### WHAT THE TASK REQUIRES
From the first record below to the last, retype each one exactly.

### LISTED RECORDS
******************************

Computed values

orthorhombic B3In2P2Sb3 [Imm2, no. 44]; LDA; V/N 20.8 A^3/atom
hexagonal CV2Zr [P6_3/mmc, no. 194]; PET-OMat-S (machine-learned potential); heat of formation -0.27 eV per atom
orthorhombic HgMgS2 [Pmn2_1, no. 31]; r2SCAN+SOC; V/N 24.1 A^3/atom
Mg2HgZn2Te5 [R3m], at 1 GPa; PBEsol (remark: without LO-TO splitting); ω_max(Γ) 289 cm^-1
rhombohedral Ga2GeMgO6 [R3, no. 146], in the unit cell of MgGa2SnO6; EV93; relative permittivity ε_r (electronic contribution, averaged over directions) 4.002; static refractive index n(0) averaged over directions 2.001; refractive index difference n_e − n_o -0.030
Zr2W2C3 [Imm2]; PET-OMat-S (machine-learned potential); wavenumber of the lowest-lying optical phonon at the Brillouin zone centre (negative if imaginary) 110.7 cm^-1
Hg3BeSe2Te2 [Pmm2]; PBEsol; V/N 28.1 A^3/atom
D1a Ni4W, uniaxial [100] strain of +2%; PBEsol; density of electronic states g(E) within roughly 0.2 eV on either side of the Fermi level 0.909 states/eV per atom; E_strain 2.715 meV/atom; uniaxial tensile stress (negative in compression) 4.048 GPa
BiSbAlS4Br [Cm], -0.8% biaxial strain in the (001) plane; r2SCAN+D3(BJ); E_strain 0.887 meV/atom; average in-plane stress (tensile positive) -0.760 GPa
hexagonal Ca2GeSiZn2 [P-6m2, no. 187]; MS0; V/N 21.4 A^3/atom
cubic Mo3Ta [Fm-3m, no. 225]; r2SCAN; density 12.08 g/cm3; mean nearest-neighbor separation 2.756 angstrom; unit-cell edge length a 6.364 angstrom; mean bond length between the Ta site and its 8 nearest neighbours 2.756 angstrom
cubic Ge3P4 [P-43m, no. 215]; PET-OMat-S (machine-learned potential); average lattice thermal conductivity at 300 K 19.42 W m-1 K-1; directionally averaged lattice thermal conductivity at 300 K without isotope scattering 21.89 W m-1 K-1
orthorhombic Au5Tl [Cmmm, no. 65]; PBEsol (remark: without LO-TO splitting); ω_max(Γ) 130 cm^-1
trigonal AuIn2Pd [P-3m1, no. 164]; WC; density of electronic states g(E) within roughly 0.2 eV on either side of the Fermi level 0.423 states/eV per atom; average electron speed at the Fermi level 9.174 10⁵ m/s
tetragonal GaI5K4 [I4, no. 79]; SCAN; theoretical band gap 3.46 eV
Ni2In-type CoGeMn, uniaxial [11-20] strain of +1.5%; r2SCAN; wavenumber of the lowest-lying optical phonon at the Brillouin zone centre (negative if imaginary) -72.58 cm^-1
rhombohedral Al2BGa2P5 [R3m, no. 160], +1.5% biaxial strain parallel to (10-10), zero out-of-plane strain; rev-vdW-DF2; theoretical direct gap E_g,dir 0.776 eV
tetragonal CaO2Sr [P-4m2, no. 115]; rigid-ion Morse (force field); enthalpy of mixing ΔH_mix from the F-43m end members CaO and SrO 9.384 meV/atom
hexagonal SiSn [P6_3mc, no. 186], (0001) plane strained biaxially by +2%; HSE06 (remark: without LO-TO splitting); ω_max(Γ) 354 cm^-1
monoclinic Au2F8Mg [C2/m, no. 12], (001) plane strained biaxially by -1.5%; r2SCAN; theoretical direct gap E_g,dir 2.142 eV
hexagonal Al6ScZr2 [P6/mmm, no. 191], in the unit cell of ScZr2Ga6; AM05; density of electronic states g(E) within roughly 0.2 eV on either side of the Fermi level 0.401 states/eV per atom
tetragonal Al2InLi3Te6 [I-4, no. 82]; PBEsol (remark: without LO-TO splitting); ω_max(Γ) 348 cm^-1
orthorhombic F4FeLi [Cmmm, no. 65], uniaxial [100] strain of -0.8%; MACE-MPA-0 (machine-learned potential) (remark: doubtful: it relaxed to a cell whose proportions differ from the given one's by over 8%); highest Γ-point phonon frequency of the simulation cell 489.3 cm^-1; E_strain 0.388 meV/atom; uniaxial tensile stress (negative in compression) -1.302 GPa
monoclinic copper aluminum telluride [Pm, no. 6], at 2 GPa; r2SCAN+D3(BJ); unit-cell edge length a 4.039 angstrom; b-axis lattice constant 4.036 angstrom; cell parameter along the c axis 5.987 angstrom; density 5.884 g/cm3; mean nearest-neighbor separation 2.622 angstrom; shortest center-to-vertex distance in the Al coordination polyhedron 2.624 angstrom; vs experiment: CuAlTe2 (chalcopyrite, I-42d) at ambient pressure: density = 5.5 g/cm³
Mg3MoN4 [Pmn21]; HSE06; wavenumber of the lowest-lying optical phonon at the Brillouin zone centre (negative if imaginary) 151.2 cm^-1
trigonal BaClPSr [P3m1, no. 156]; r2SCAN (remark: doubtful: two programs disagree under PBEsol); hole effective mass m_h* harmonically averaged over directions 2.298 m0
tetragonal Al3Mo4Ti [I4/mmm, no. 139]; r2SCAN-L (remark: doubtful: it includes the strain energy of another functional's geometry); heat of formation -0.14 eV per atom
tetragonal CoFe2Ge [P4/mmm, no. 123], (100) plane strained biaxially by -1%; PBEsol; theoretical band gap 0.00 eV
tetragonal AsBaGeRh2 [I4mm, no. 107]; HSE06; V/N 21.4 A^3/atom
orthorhombic AsGa4N2Sb [Pmm2, no. 25]; PBEsol (remark: without LO-TO splitting); ω_max(Γ) 606 cm^-1
tetragonal Al6CaPd [P4/mmm, no. 123]; HSE06; V/N 19.3 A^3/atom
tetragonal AsNbZr [I4/mmm, no. 139], (001) plane strained biaxially by -0.8%; r2SCAN; density of electronic states g(E) within roughly 0.2 eV on either side of the Fermi level 0.511 states/eV per atom; average in-plane stress (tensile positive) -2.474 GPa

******************************

### EXERCISE RESULT
Computed values

orthorhombic B3In2P2Sb3 [Imm2, no. 44]; LDA; V/N 20.8 A^3/atom
hexagonal CV2Zr [P6_3/mmc, no. 194]; PET-OMat-S (machine-learned potential); heat of formation -0.27 eV per atom
orthorhombic HgMgS2 [Pmn2_1, no. 31]; r2SCAN+SOC; V/N 24.1 A^3/atom
Mg2HgZn2Te5 [R3m], at 1 GPa; PBEsol (remark: without LO-TO splitting); ω_max(Γ) 289 cm^-1
rhombohedral Ga2GeMgO6 [R3, no. 146], in the unit cell of MgGa2SnO6; EV93; relative permittivity ε_r (electronic contribution, averaged over directions) 4.002; static refractive index n(0) averaged over directions 2.001; refractive index difference n_e − n_o -0.030
Zr2W2C3 [Imm2]; PET-OMat-S (machine-learned potential); wavenumber of the lowest-lying optical phonon at the Brillouin zone centre (negative if imaginary) 110.7 cm^-1
Hg3BeSe2Te2 [Pmm2]; PBEsol; V/N 28.1 A^3/atom
D1a Ni4W, uniaxial [100] strain of +2%; PBEsol; density of electronic states g(E) within roughly 0.2 eV on either side of the Fermi level 0.909 states/eV per atom; E_strain 2.715 meV/atom; uniaxial tensile stress (negative in compression) 4.048 GPa
BiSbAlS4Br [Cm], -0.8% biaxial strain in the (001) plane; r2SCAN+D3(BJ); E_strain 0.887 meV/atom; average in-plane stress (tensile positive) -0.760 GPa
hexagonal Ca2GeSiZn2 [P-6m2, no. 187]; MS0; V/N 21.4 A^3/atom
cubic Mo3Ta [Fm-3m, no. 225]; r2SCAN; density 12.08 g/cm3; mean nearest-neighbor separation 2.756 angstrom; unit-cell edge length a 6.364 angstrom; mean bond length between the Ta site and its 8 nearest neighbours 2.756 angstrom
cubic Ge3P4 [P-43m, no. 215]; PET-OMat-S (machine-learned potential); average lattice thermal conductivity at 300 K 19.42 W m-1 K-1; directionally averaged lattice thermal conductivity at 300 K without isotope scattering 21.89 W m-1 K-1
orthorhombic Au5Tl [Cmmm, no. 65]; PBEsol (remark: without LO-TO splitting); ω_max(Γ) 130 cm^-1
trigonal AuIn2Pd [P-3m1, no. 164]; WC; density of electronic states g(E) within roughly 0.2 eV on either side of the Fermi level 0.423 states/eV per atom; average electron speed at the Fermi level 9.174 10⁵ m/s
tetragonal GaI5K4 [I4, no. 79]; SCAN; theoretical band gap 3.46 eV
Ni2In-type CoGeMn, uniaxial [11-20] strain of +1.5%; r2SCAN; wavenumber of the lowest-lying optical phonon at the Brillouin zone centre (negative if imaginary) -72.58 cm^-1
rhombohedral Al2BGa2P5 [R3m, no. 160], +1.5% biaxial strain parallel to (10-10), zero out-of-plane strain; rev-vdW-DF2; theoretical direct gap E_g,dir 0.776 eV
tetragonal CaO2Sr [P-4m2, no. 115]; rigid-ion Morse (force field); enthalpy of mixing ΔH_mix from the F-43m end members CaO and SrO 9.384 meV/atom
hexagonal SiSn [P6_3mc, no. 186], (0001) plane strained biaxially by +2%; HSE06 (remark: without LO-TO splitting); ω_max(Γ) 354 cm^-1
monoclinic Au2F8Mg [C2/m, no. 12], (001) plane strained biaxially by -1.5%; r2SCAN; theoretical direct gap E_g,dir 2.142 eV
hexagonal Al6ScZr2 [P6/mmm, no. 191], in the unit cell of ScZr2Ga6; AM05; density of electronic states g(E) within roughly 0.2 eV on either side of the Fermi level 0.401 states/eV per atom
tetragonal Al2InLi3Te6 [I-4, no. 82]; PBEsol (remark: without LO-TO splitting); ω_max(Γ) 348 cm^-1
orthorhombic F4FeLi [Cmmm, no. 65], uniaxial [100] strain of -0.8%; MACE-MPA-0 (machine-learned potential) (remark: doubtful: it relaxed to a cell whose proportions differ from the given one's by over 8%); highest Γ-point phonon frequency of the simulation cell 489.3 cm^-1; E_strain 0.388 meV/atom; uniaxial tensile stress (negative in compression) -1.302 GPa
monoclinic copper aluminum telluride [Pm, no. 6], at 2 GPa; r2SCAN+D3(BJ); unit-cell edge length a 4.039 angstrom; b-axis lattice constant 4.036 angstrom; cell parameter along the c axis 5.987 angstrom; density 5.884 g/cm3; mean nearest-neighbor separation 2.622 angstrom; shortest center-to-vertex distance in the Al coordination polyhedron 2.624 angstrom; vs experiment: CuAlTe2 (chalcopyrite, I-42d) at ambient pressure: density = 5.5 g/cm³
Mg3MoN4 [Pmn21]; HSE06; wavenumber of the lowest-lying optical phonon at the Brillouin zone centre (negative if imaginary) 151.2 cm^-1
trigonal BaClPSr [P3m1, no. 156]; r2SCAN (remark: doubtful: two programs disagree under PBEsol); hole effective mass m_h* harmonically averaged over directions 2.298 m0
tetragonal Al3Mo4Ti [I4/mmm, no. 139]; r2SCAN-L (remark: doubtful: it includes the strain energy of another functional's geometry); heat of formation -0.14 eV per atom
tetragonal CoFe2Ge [P4/mmm, no. 123], (100) plane strained biaxially by -1%; PBEsol; theoretical band gap 0.00 eV
tetragonal AsBaGeRh2 [I4mm, no. 107]; HSE06; V/N 21.4 A^3/atom
orthorhombic AsGa4N2Sb [Pmm2, no. 25]; PBEsol (remark: without LO-TO splitting); ω_max(Γ) 606 cm^-1
tetragonal Al6CaPd [P4/mmm, no. 123]; HSE06; V/N 19.3 A^3/atom
tetragonal AsNbZr [I4/mmm, no. 139], (001) plane strained biaxially by -0.8%; r2SCAN; density of electronic states g(E) within roughly 0.2 eV on either side of the Fermi level 0.511 states/eV per atom; average in-plane stress (tensile positive) -2.474 GPa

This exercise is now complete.